### Work required
Only the lines from the top of the data through the one with "O 7.857 7.139 13.488" are to be written out, each exactly as it stands.

### Dataset entries
Relaxed structures: amorphous SiO2/HfO2 with an oxide layer of 50% Ge and 50% V

Each slab has the added oxide between SiO2 below and HfO2 above. Learned potentials melted, quenched and relaxed it. DFT then relaxed only its middle, for up to 12 steps.

A slab (Ge4Hf24O114Si24V4), relaxed in r2SCAN:
170
Lattice="10.5 0 0 0 10.5 0 0 0 30" pbc="T T F"
O 9.397 2.346 5.409
O 0.727 4.237 5.442
O 8.346 4.826 5.416
Si 9.644 3.925 5.811
O 1.41 1.772 5.879
O 10.32 10.194 5.9
O 6.551 6.678 6.022
O 3.377 3.662 6.086
Si 10.37 1.303 6.195
Si 1.814 3.294 6.289
O 2.364 9.515 6.404
Si 7.235 5.285 6.532
O 4.699 8.564 6.628
O 6.019 4.172 6.678
O 4.219 6.012 6.947
Si 0.819 9.331 6.855
Si 5.361 7.169 7.014
Si 4.443 4.417 7.07
O 0.429 7.787 7.183
O 9.6 4.135 7.398
Si 3.451 9.07 7.532
O 9.992 1.498 7.776
O 1.483 3.366 7.887
O 7.773 5.666 8.042
O 2.749 7.837 8.37
O 0.869 9.965 8.355
Si 0.24 4.218 8.516
Si 1.226 7.245 8.531
O 5.928 7.349 8.542
O 4.053 10.207 8.535
O 4.112 3.984 8.595
O 0.948 5.666 8.628
Si 10.428 0.563 9.03
Si 7.283 6.733 9.131
O 5.297 1.681 9.248
O 8.314 7.979 9.154
Si 5.125 0.147 9.652
Si 4.978 3.182 9.674
O 6.556 9.9 9.68
O 9.117 10.43 9.709
O 6.478 3.746 9.878
Si 8.016 9.314 10.029
O 10.289 4.025 10.053
O 0.83 7.7 10.075
O 0.686 1.419 10.171
O 6.995 6.097 10.598
O 4.088 3.358 11.002
O 4.497 10.492 11.125
Si 7.01 4.557 11.162
Si 9.823 4.726 11.447
O 9.377 6.282 11.359
O 1.319 9.804 11.439
Si 1.104 0.867 11.633
Si 1.142 8.224 11.575
O 8.167 8.781 11.551
O 8.414 3.994 11.726
O 2.515 1.43 12.157
O 2.559 7.664 12.173
Si 8.907 7.54 12.296
O 6.031 4.331 12.399
Si 3.954 0.726 12.457
Si 4.664 3.475 12.515
O 0.408 4.622 12.658
O 10.426 8.035 12.681
O 10.472 1.171 12.766
O 4.91 1.921 12.973
O 5.11 7.575 13.398
O 3.765 4.29 13.526
O 7.857 7.139 13.488
Ge 3.542 8.325 13.463
O 3.801 10.048 13.554
Si 0.325 1.343 14.342
Si 6.411 7.078 14.288
O 1.35 2.646 14.388
V 0.963 4.339 14.351
O 6.717 0.135 14.642
O 6.067 5.622 14.843
O 1.109 0.011 14.853
O 2.513 8.119 14.897
O 2.134 5.226 15.135
O 9.622 1.638 15.359
Hf 4.274 4.858 15.382
O 10.199 4.383 15.457
O 6.492 8.137 15.575
O 6.656 2.5 15.877
V 1.673 9.259 15.93
V 6.634 9.85 15.994
O 3.874 2.991 16.079
O 4.039 6.495 16.52
Hf 10 2.853 16.885
O 0.261 8.636 16.856
O 8.254 9.919 16.933
O 8.626 6.733 16.969
O 2.699 9.859 16.989
O 5.482 0.045 17.096
O 1.32 2.187 17.093
Ge 9.077 8.356 17.238
V 6.649 3.222 17.271
Ge 2.937 2.605 17.431
O 8.238 3.999 17.403
O 5.518 4.534 17.36
Hf 4.947 6.44 18.184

### Result of the exercise
Relaxed structures: amorphous SiO2/HfO2 with an oxide layer of 50% Ge and 50% V

Each slab has the added oxide between SiO2 below and HfO2 above. Learned potentials melted, quenched and relaxed it. DFT then relaxed only its middle, for up to 12 steps.

A slab (Ge4Hf24O114Si24V4), relaxed in r2SCAN:
170
Lattice="10.5 0 0 0 10.5 0 0 0 30" pbc="T T F"
O 9.397 2.346 5.409
O 0.727 4.237 5.442
O 8.346 4.826 5.416
Si 9.644 3.925 5.811
O 1.41 1.772 5.879
O 10.32 10.194 5.9
O 6.551 6.678 6.022
O 3.377 3.662 6.086
Si 10.37 1.303 6.195
Si 1.814 3.294 6.289
O 2.364 9.515 6.404
Si 7.235 5.285 6.532
O 4.699 8.564 6.628
O 6.019 4.172 6.678
O 4.219 6.012 6.947
Si 0.819 9.331 6.855
Si 5.361 7.169 7.014
Si 4.443 4.417 7.07
O 0.429 7.787 7.183
O 9.6 4.135 7.398
Si 3.451 9.07 7.532
O 9.992 1.498 7.776
O 1.483 3.366 7.887
O 7.773 5.666 8.042
O 2.749 7.837 8.37
O 0.869 9.965 8.355
Si 0.24 4.218 8.516
Si 1.226 7.245 8.531
O 5.928 7.349 8.542
O 4.053 10.207 8.535
O 4.112 3.984 8.595
O 0.948 5.666 8.628
Si 10.428 0.563 9.03
Si 7.283 6.733 9.131
O 5.297 1.681 9.248
O 8.314 7.979 9.154
Si 5.125 0.147 9.652
Si 4.978 3.182 9.674
O 6.556 9.9 9.68
O 9.117 10.43 9.709
O 6.478 3.746 9.878
Si 8.016 9.314 10.029
O 10.289 4.025 10.053
O 0.83 7.7 10.075
O 0.686 1.419 10.171
O 6.995 6.097 10.598
O 4.088 3.358 11.002
O 4.497 10.492 11.125
Si 7.01 4.557 11.162
Si 9.823 4.726 11.447
O 9.377 6.282 11.359
O 1.319 9.804 11.439
Si 1.104 0.867 11.633
Si 1.142 8.224 11.575
O 8.167 8.781 11.551
O 8.414 3.994 11.726
O 2.515 1.43 12.157
O 2.559 7.664 12.173
Si 8.907 7.54 12.296
O 6.031 4.331 12.399
Si 3.954 0.726 12.457
Si 4.664 3.475 12.515
O 0.408 4.622 12.658
O 10.426 8.035 12.681
O 10.472 1.171 12.766
O 4.91 1.921 12.973
O 5.11 7.575 13.398
O 3.765 4.29 13.526
O 7.857 7.139 13.488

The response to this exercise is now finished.